BRIEF:
Of the lines listed below, return exactly those that run from the line containing "the step TiCl2*" through the line containing "is 199.38 eV.", both included.

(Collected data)
========
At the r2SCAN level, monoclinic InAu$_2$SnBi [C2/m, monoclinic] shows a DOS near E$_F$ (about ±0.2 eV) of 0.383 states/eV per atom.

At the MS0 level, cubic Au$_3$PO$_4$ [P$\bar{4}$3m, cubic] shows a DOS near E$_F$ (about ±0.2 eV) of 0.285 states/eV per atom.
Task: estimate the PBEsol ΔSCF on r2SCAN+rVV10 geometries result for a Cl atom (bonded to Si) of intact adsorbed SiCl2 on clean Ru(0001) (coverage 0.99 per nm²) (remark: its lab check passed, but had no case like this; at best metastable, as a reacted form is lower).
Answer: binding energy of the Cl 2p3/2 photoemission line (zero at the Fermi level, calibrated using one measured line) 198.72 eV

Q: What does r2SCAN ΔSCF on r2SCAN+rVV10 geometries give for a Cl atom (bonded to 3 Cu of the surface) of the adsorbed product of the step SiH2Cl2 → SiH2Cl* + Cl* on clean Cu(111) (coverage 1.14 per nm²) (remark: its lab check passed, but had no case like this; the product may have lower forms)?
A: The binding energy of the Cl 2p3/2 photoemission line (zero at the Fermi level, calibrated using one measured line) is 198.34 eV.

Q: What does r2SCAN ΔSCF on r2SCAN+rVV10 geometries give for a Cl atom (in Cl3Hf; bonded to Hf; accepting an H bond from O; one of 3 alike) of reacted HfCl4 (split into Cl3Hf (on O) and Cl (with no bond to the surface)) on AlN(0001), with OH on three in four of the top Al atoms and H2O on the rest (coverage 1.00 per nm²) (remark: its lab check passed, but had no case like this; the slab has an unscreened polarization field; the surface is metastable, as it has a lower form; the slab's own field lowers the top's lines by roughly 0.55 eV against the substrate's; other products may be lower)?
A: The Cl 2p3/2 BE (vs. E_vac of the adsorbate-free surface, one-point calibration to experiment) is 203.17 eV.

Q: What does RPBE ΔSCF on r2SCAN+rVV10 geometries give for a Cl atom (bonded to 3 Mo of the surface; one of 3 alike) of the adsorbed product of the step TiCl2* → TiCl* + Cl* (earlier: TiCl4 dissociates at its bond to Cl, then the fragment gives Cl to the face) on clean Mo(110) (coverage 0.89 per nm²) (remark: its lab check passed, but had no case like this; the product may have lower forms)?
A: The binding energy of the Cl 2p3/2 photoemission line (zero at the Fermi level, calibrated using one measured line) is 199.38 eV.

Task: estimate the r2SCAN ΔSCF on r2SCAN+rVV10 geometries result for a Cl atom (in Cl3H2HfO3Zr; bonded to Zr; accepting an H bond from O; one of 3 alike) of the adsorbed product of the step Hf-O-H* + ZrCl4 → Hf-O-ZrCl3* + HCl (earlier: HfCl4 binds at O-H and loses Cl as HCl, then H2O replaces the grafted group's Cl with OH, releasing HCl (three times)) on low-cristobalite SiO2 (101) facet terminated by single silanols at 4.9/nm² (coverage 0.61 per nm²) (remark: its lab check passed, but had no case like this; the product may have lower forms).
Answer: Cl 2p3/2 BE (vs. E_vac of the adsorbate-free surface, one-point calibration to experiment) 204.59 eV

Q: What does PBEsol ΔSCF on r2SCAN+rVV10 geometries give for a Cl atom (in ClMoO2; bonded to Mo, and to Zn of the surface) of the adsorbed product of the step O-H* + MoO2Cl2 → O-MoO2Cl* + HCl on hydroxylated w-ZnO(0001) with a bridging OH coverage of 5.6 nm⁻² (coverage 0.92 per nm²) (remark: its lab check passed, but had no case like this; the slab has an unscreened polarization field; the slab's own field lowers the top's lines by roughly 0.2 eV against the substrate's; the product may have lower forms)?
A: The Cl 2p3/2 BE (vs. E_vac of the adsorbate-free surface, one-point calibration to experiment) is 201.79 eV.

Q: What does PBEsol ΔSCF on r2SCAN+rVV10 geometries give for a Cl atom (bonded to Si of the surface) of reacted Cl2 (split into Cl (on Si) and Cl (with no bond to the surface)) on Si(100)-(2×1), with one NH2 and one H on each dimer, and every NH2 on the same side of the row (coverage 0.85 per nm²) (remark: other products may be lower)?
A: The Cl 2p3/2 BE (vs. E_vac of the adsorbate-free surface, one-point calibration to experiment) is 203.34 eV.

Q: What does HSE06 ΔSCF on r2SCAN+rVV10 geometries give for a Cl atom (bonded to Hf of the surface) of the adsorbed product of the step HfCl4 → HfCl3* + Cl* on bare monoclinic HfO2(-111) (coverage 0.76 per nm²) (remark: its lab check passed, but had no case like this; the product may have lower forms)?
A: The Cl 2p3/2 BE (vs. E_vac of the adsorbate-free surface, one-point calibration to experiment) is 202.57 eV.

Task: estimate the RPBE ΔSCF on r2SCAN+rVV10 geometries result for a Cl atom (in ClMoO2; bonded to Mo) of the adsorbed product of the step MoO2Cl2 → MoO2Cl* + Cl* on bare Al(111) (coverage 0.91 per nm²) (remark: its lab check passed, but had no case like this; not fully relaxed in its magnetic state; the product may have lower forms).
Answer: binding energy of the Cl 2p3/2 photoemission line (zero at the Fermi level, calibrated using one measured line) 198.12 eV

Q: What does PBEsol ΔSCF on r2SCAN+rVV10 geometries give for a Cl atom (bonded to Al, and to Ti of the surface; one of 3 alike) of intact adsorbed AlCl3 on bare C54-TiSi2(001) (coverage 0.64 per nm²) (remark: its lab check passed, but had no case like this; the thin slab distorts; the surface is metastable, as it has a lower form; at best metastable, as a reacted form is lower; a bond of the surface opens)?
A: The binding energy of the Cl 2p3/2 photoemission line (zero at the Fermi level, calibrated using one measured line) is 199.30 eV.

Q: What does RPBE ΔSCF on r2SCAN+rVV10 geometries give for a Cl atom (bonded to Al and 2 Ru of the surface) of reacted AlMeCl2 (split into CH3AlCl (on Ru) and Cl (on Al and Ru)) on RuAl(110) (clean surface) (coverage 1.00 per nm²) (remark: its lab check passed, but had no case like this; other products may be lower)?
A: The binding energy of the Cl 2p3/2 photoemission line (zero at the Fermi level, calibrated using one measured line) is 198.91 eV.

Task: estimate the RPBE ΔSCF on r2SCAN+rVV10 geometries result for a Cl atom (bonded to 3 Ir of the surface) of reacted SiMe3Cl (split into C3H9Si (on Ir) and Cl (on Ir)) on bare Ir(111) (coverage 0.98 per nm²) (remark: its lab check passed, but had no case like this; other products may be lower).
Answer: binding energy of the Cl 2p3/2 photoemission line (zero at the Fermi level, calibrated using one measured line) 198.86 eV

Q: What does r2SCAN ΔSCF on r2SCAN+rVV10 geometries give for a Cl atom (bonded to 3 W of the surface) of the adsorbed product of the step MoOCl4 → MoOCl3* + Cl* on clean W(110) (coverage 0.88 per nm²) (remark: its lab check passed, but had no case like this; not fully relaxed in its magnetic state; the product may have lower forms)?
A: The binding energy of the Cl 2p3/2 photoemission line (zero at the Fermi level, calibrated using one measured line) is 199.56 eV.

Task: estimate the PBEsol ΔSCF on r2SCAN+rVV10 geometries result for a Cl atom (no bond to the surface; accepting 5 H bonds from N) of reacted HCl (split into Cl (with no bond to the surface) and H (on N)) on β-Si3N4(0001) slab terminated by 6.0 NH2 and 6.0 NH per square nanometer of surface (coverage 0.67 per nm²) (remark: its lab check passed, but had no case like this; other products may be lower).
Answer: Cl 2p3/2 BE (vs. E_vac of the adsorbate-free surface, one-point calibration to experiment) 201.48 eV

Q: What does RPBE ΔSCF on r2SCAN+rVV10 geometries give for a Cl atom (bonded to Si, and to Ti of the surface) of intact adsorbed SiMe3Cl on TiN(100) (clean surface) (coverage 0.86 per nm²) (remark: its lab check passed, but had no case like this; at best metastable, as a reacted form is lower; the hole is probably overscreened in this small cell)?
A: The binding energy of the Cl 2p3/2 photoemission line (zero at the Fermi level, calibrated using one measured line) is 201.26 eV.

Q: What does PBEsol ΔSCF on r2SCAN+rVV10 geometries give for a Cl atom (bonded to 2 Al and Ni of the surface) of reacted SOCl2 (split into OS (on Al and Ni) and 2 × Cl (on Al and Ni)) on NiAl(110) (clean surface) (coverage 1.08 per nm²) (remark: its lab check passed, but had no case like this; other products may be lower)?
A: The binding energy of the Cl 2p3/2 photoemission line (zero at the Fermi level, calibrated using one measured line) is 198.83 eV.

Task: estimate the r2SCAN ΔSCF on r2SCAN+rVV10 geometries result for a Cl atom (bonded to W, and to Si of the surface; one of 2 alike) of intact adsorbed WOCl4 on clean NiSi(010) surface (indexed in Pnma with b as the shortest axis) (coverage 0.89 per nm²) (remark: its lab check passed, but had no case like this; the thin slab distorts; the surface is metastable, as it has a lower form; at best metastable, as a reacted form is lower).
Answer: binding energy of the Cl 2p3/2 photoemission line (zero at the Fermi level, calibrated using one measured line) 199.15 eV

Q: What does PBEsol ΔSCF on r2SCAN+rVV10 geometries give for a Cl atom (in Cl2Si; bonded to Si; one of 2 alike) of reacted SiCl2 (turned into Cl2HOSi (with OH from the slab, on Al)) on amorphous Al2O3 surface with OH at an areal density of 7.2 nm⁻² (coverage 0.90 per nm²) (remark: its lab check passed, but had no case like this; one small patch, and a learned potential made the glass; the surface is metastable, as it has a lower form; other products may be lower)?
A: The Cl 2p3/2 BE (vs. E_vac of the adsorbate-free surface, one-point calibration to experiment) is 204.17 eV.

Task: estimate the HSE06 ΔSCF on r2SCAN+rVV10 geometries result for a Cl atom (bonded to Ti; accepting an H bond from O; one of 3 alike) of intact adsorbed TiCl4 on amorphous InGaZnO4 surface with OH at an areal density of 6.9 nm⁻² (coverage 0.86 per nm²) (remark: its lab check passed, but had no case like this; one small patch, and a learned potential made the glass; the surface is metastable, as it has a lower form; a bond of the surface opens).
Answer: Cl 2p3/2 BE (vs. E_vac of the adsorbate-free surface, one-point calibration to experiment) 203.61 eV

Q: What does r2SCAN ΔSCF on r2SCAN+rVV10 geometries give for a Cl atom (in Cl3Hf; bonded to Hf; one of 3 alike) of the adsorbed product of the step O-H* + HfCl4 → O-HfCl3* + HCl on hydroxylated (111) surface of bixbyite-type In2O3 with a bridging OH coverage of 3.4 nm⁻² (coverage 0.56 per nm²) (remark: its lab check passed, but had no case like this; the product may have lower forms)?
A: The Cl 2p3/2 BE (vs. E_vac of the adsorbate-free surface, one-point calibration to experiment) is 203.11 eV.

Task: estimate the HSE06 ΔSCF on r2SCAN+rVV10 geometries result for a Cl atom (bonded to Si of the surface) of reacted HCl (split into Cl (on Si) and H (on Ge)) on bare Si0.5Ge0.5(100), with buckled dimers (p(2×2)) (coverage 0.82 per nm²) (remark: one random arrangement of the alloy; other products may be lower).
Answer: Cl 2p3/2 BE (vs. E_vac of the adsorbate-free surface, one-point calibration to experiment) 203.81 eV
========
WRITTEN SOLUTION:
Q: What does RPBE ΔSCF on r2SCAN+rVV10 geometries give for a Cl atom (bonded to 3 Mo of the surface; one of 3 alike) of the adsorbed product of the step TiCl2* → TiCl* + Cl* (earlier: TiCl4 dissociates at its bond to Cl, then the fragment gives Cl to the face) on clean Mo(110) (coverage 0.89 per nm²) (remark: its lab check passed, but had no case like this; the product may have lower forms)?
A: The binding energy of the Cl 2p3/2 photoemission line (zero at the Fermi level, calibrated using one measured line) is 199.38 eV.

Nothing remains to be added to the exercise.